Word for word, restate the entries that follow.

> _Excerpted records_:
+ + +

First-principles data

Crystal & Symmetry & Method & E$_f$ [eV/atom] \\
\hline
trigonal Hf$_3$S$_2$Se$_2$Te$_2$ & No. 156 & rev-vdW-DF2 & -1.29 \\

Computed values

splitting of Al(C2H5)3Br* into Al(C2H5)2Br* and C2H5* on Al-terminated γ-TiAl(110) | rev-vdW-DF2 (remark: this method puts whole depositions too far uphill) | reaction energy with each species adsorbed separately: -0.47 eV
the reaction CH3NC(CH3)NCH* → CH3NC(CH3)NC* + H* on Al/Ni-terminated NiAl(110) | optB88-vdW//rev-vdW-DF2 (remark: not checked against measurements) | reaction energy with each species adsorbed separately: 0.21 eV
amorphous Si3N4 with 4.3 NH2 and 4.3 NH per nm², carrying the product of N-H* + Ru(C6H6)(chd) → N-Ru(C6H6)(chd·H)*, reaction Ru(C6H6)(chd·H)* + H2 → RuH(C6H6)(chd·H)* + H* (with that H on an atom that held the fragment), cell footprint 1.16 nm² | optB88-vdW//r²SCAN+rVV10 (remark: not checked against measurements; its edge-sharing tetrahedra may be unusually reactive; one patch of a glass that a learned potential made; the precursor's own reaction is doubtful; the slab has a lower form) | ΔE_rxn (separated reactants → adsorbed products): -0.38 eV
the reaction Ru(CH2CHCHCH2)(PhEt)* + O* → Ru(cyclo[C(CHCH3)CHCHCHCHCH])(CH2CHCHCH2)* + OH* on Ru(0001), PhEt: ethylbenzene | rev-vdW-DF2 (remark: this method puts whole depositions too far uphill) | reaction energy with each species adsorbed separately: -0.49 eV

+ + +

> _Your response_:
First-principles data

Crystal & Symmetry & Method & E$_f$ [eV/atom] \\
\hline
trigonal Hf$_3$S$_2$Se$_2$Te$_2$ & No. 156 & rev-vdW-DF2 & -1.29 \\

Computed values

splitting of Al(C2H5)3Br* into Al(C2H5)2Br* and C2H5* on Al-terminated γ-TiAl(110) | rev-vdW-DF2 (remark: this method puts whole depositions too far uphill) | reaction energy with each species adsorbed separately: -0.47 eV
the reaction CH3NC(CH3)NCH* → CH3NC(CH3)NC* + H* on Al/Ni-terminated NiAl(110) | optB88-vdW//rev-vdW-DF2 (remark: not checked against measurements) | reaction energy with each species adsorbed separately: 0.21 eV
amorphous Si3N4 with 4.3 NH2 and 4.3 NH per nm², carrying the product of N-H* + Ru(C6H6)(chd) → N-Ru(C6H6)(chd·H)*, reaction Ru(C6H6)(chd·H)* + H2 → RuH(C6H6)(chd·H)* + H* (with that H on an atom that held the fragment), cell footprint 1.16 nm² | optB88-vdW//r²SCAN+rVV10 (remark: not checked against measurements; its edge-sharing tetrahedra may be unusually reactive; one patch of a glass that a learned potential made; the precursor's own reaction is doubtful; the slab has a lower form) | ΔE_rxn (separated reactants → adsorbed products): -0.38 eV
the reaction Ru(CH2CHCHCH2)(PhEt)* + O* → Ru(cyclo[C(CHCH3)CHCHCHCHCH])(CH2CHCHCH2)* + OH* on Ru(0001), PhEt: ethylbenzene | rev-vdW-DF2 (remark: this method puts whole depositions too far uphill) | reaction energy with each species adsorbed separately: -0.49 eV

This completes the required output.